# EXERCISE REQUIREMENTS
Working from the records below, repeat exactly the lines starting at the line that contains "HSE06 gives PdAg₃Au₃In₅" and ending at the line that contains "LDA gives Ta₂WFe", inclusive.

──────── GIVEN DATA ────────

Computed values

OFR2 predicts that PtTeO (P4/mmm, tetragonal) has an electronic density of states near the Fermi level (within about 0.4 eV) of 0.531 states/eV per atom.
r2SCAN+rVV10 gives Ti8Si2C3N (Cm) an electronic density of states near the Fermi level (within about 0.4 eV) of 0.436 states/eV per atom.
PBEsol gives NbPd₆Cu (Amm2, orthorhombic) (+1% biaxial strain in the (010) plane) an electronic density of states near the Fermi level (within about 0.4 eV) of 0.761 states/eV per atom, a ΔE vs. the undeformed cell of 3.062 meV/atom and a mean in-plane normal stress in the tension-positive convention of 3.394 GPa.
WC gives Ge₅Se₇ (C2/m, monoclinic) (+3% uniaxial strain along [100]) an electronic density of states near the Fermi level (within about 0.4 eV) of 0.302 states/eV per atom.
HSE06 gives Ti8MnWCo2 (C2/m) (+1.5% shear strain between [100] and [010]) an electronic density of states near the Fermi level (within about 0.4 eV) of 0.814 states/eV per atom.
r2SCAN+rVV10+SOC gives TiCu₆Al₅ (Cmmm, orthorhombic) an electronic density of states near the Fermi level (within about 0.4 eV) of 0.407 states/eV per atom.
r2SCAN gives CaLaLiIn (P-43m) an electronic density of states near the Fermi level (within about 0.4 eV) of 0.758 states/eV per atom and a relative energy E_rel (reference: F4̄3m ordering) of 29.20 meV/atom.
PBEsol predicts that V₁₀Cr (C2/m, monoclinic) has an electronic density of states near the Fermi level (within about 0.4 eV) of 1.516 states/eV per atom, a polycrystalline shear modulus in the Voigt-Reuss-Hill approximation of 33.56 GPa, an E_VRH of 95.43 GPa, a Poisson's ratio (Voigt–Reuss–Hill average) of 0.422, a longitudinal sound velocity v_l (polycrystalline) of 6.107 km/s and a polycrystalline transverse sound velocity of 2.248 km/s.
rev-vdW-DF2 gives URuB₄ (Cmmm, orthorhombic) (+2% uniaxial strain along [001]) an electronic density of states near the Fermi level (within about 0.4 eV) of 0.991 states/eV per atom.
MS-B86bl predicts that Ir₂HgGa (P4₂/mmc, tetragonal) has an electronic density of states near the Fermi level (within about 0.4 eV) of 0.484 states/eV per atom and a relative energy E_rel (reference: Fm3̄m ordering) of -69.11 meV/atom.
GFN1-xTB (tight binding) predicts that Ti3O (R32) (at 8 GPa) has an electronic density of states near the Fermi level (within about 0.4 eV) of 2.899 states/eV per atom.
HISS gives PuIn₃ (P4/mmm, tetragonal) (remark: not the ground state) an electronic density of states near the Fermi level (within about 0.4 eV) of 0.362 states/eV per atom and a highest spin magnetic moment among all atomic sites of 4.976 μB.
HSE06 gives PdAg₃Au₃In₅ (P3m1, trigonal) an electronic density of states near the Fermi level (within about 0.4 eV) of 0.323 states/eV per atom.
v2-sregTM predicts that HfTi₃N₂ (Imma, orthorhombic) has an electronic density of states near the Fermi level (within about 0.4 eV) of 0.474 states/eV per atom.
r2SCAN predicts that Ca2CrO4 (I4/mmm) (spins alternating (110) planes) has an electronic density of states near the Fermi level (within about 0.4 eV) of 0.481 states/eV per atom and a highest spin magnetic moment among all atomic sites of 1.847 μB.
r2SCAN+D3(BJ) predicts that Nb3VS8 (P-6m2) has an electronic density of states near the Fermi level (within about 0.4 eV) of 0.386 states/eV per atom, a spin polarization near E_F of -34.53 %, a polycrystalline shear modulus in the Voigt-Reuss-Hill approximation of 31.33 GPa, an E_VRH of 78.22 GPa, a c11 of 183.2 GPa and a c12 of 62.42 GPa.
r2SCAN+D3(BJ) gives W3ZrS7Te (P3m1) (+0.8% biaxial strain in the (0001) plane) an electronic density of states near the Fermi level (within about 0.4 eV) of 0.162 states/eV per atom, a ΔE vs. the undeformed cell of 1.914 meV/atom and a mean in-plane normal stress in the tension-positive convention of 1.977 GPa.
r2SCAN gives Fe3B (Pnma) (+2% biaxial strain in the (010) plane) an electronic density of states near the Fermi level (within about 0.4 eV) of 0.508 states/eV per atom, a spin polarization near E_F of -42.58 % and a highest spin magnetic moment among all atomic sites of 2.808 μB.
OFR2 predicts that Ti₂Pt₃S₃Se₇ (P3m1, trigonal) (at 1 GPa) has an electronic density of states near the Fermi level (within about 0.4 eV) of 0.267 states/eV per atom.
LDA gives Ta₂WFe (P4/mmm, tetragonal) (spins ferromagnetic) an electronic density of states near the Fermi level (within about 0.4 eV) of 0.758 states/eV per atom, a spin polarization near E_F of 10.54 % and a highest spin magnetic moment among all atomic sites of 0.644 μB.
r2SCAN predicts that Cr₃Hf₂Ta₃C₈ (P2/m, monoclinic) has an electronic density of states near the Fermi level (within about 0.4 eV) of 0.310 states/eV per atom, a spin polarization near E_F of 37.12 % and a highest spin magnetic moment among all atomic sites of 2.399 μB.
vdW-DF gives Cr3WB4 (Pc) an electronic density of states near the Fermi level (within about 0.4 eV) of 0.583 states/eV per atom.
EV93 predicts that Zn3TlFeO6 (R3m) has an electronic density of states near the Fermi level (within about 0.4 eV) of 0.324 states/eV per atom, a spin polarization near E_F of -48.01 % and a highest spin magnetic moment among all atomic sites of 2.735 μB.
vdW-DF-cx predicts that NbSe₂ (P6₃/mmc, hexagonal) (-3% uniaxial strain along [1-100]) has an electronic density of states near the Fermi level (within about 0.4 eV) of 0.611 states/eV per atom.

────────

# SOLVED PROBLEM
HSE06 gives PdAg₃Au₃In₅ (P3m1, trigonal) an electronic density of states near the Fermi level (within about 0.4 eV) of 0.323 states/eV per atom.
v2-sregTM predicts that HfTi₃N₂ (Imma, orthorhombic) has an electronic density of states near the Fermi level (within about 0.4 eV) of 0.474 states/eV per atom.
r2SCAN predicts that Ca2CrO4 (I4/mmm) (spins alternating (110) planes) has an electronic density of states near the Fermi level (within about 0.4 eV) of 0.481 states/eV per atom and a highest spin magnetic moment among all atomic sites of 1.847 μB.
r2SCAN+D3(BJ) predicts that Nb3VS8 (P-6m2) has an electronic density of states near the Fermi level (within about 0.4 eV) of 0.386 states/eV per atom, a spin polarization near E_F of -34.53 %, a polycrystalline shear modulus in the Voigt-Reuss-Hill approximation of 31.33 GPa, an E_VRH of 78.22 GPa, a c11 of 183.2 GPa and a c12 of 62.42 GPa.
r2SCAN+D3(BJ) gives W3ZrS7Te (P3m1) (+0.8% biaxial strain in the (0001) plane) an electronic density of states near the Fermi level (within about 0.4 eV) of 0.162 states/eV per atom, a ΔE vs. the undeformed cell of 1.914 meV/atom and a mean in-plane normal stress in the tension-positive convention of 1.977 GPa.
r2SCAN gives Fe3B (Pnma) (+2% biaxial strain in the (010) plane) an electronic density of states near the Fermi level (within about 0.4 eV) of 0.508 states/eV per atom, a spin polarization near E_F of -42.58 % and a highest spin magnetic moment among all atomic sites of 2.808 μB.
OFR2 predicts that Ti₂Pt₃S₃Se₇ (P3m1, trigonal) (at 1 GPa) has an electronic density of states near the Fermi level (within about 0.4 eV) of 0.267 states/eV per atom.
LDA gives Ta₂WFe (P4/mmm, tetragonal) (spins ferromagnetic) an electronic density of states near the Fermi level (within about 0.4 eV) of 0.758 states/eV per atom, a spin polarization near E_F of 10.54 % and a highest spin magnetic moment among all atomic sites of 0.644 μB.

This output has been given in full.